The task
All lines with the word "amorphous" must be pulled from the entries below.

Supplied entries

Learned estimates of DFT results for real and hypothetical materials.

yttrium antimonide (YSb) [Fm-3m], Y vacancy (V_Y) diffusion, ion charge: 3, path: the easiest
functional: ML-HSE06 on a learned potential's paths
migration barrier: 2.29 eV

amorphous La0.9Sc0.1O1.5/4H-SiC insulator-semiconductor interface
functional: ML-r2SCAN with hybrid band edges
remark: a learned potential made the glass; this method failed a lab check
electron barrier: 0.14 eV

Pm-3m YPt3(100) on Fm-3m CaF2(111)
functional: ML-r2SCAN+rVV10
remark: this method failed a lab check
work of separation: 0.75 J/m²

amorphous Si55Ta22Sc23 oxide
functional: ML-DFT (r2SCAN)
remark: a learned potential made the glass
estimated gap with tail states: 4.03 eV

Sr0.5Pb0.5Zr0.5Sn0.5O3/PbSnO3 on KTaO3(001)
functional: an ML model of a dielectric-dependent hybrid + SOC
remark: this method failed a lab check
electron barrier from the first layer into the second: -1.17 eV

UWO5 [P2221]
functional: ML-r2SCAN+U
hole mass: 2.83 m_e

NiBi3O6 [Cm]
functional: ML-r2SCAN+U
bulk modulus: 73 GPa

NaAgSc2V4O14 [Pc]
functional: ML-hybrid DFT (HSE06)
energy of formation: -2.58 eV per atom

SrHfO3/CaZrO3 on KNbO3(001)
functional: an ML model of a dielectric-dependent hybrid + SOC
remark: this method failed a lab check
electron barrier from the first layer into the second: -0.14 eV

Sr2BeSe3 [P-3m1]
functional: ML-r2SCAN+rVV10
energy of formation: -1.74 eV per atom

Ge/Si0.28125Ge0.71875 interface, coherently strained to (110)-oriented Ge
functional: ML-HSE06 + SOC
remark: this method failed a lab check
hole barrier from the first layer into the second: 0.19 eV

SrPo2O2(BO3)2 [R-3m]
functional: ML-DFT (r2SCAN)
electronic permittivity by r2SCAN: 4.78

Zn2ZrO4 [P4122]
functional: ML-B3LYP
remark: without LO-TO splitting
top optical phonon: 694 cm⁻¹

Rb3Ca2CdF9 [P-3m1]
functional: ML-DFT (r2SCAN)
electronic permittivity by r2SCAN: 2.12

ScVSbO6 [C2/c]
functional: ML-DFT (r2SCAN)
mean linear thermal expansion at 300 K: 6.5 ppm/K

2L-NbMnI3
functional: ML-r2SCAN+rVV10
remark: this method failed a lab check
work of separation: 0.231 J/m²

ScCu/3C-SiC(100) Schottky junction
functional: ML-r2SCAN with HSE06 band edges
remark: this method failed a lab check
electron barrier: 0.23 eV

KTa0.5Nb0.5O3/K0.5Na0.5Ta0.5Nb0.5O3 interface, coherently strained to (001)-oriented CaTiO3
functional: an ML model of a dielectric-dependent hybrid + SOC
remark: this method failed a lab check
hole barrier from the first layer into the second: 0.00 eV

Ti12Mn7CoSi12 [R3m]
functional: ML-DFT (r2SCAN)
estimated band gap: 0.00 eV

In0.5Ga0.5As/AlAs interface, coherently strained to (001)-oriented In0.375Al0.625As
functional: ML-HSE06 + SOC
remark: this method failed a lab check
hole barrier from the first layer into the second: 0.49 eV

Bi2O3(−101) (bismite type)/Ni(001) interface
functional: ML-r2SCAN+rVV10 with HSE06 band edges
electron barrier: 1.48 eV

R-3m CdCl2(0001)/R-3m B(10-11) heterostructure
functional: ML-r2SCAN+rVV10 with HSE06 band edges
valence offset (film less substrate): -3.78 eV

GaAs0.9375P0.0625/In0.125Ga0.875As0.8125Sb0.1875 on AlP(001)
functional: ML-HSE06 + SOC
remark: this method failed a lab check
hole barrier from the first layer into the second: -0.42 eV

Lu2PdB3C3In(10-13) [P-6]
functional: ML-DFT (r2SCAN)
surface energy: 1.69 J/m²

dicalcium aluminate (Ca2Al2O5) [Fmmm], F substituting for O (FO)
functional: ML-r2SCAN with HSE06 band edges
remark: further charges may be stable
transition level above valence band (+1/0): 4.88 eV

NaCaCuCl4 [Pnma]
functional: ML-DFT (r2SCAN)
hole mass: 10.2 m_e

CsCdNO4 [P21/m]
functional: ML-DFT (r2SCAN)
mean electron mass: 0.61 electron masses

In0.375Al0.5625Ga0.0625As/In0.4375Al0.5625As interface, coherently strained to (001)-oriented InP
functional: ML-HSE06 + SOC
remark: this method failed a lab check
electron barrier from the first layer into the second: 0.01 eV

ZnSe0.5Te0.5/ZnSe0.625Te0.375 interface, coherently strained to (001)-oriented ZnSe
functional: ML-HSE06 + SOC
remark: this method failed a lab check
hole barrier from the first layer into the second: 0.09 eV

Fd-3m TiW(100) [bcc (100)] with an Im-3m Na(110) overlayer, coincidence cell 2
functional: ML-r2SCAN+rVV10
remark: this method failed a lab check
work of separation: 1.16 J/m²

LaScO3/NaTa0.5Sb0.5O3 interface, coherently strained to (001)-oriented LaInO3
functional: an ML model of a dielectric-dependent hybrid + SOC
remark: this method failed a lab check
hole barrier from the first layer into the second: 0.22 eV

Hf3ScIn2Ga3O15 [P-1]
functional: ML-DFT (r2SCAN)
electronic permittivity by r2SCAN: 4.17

Answer to this problem
amorphous La0.9Sc0.1O1.5/4H-SiC insulator-semiconductor interface
amorphous Si55Ta22Sc23 oxide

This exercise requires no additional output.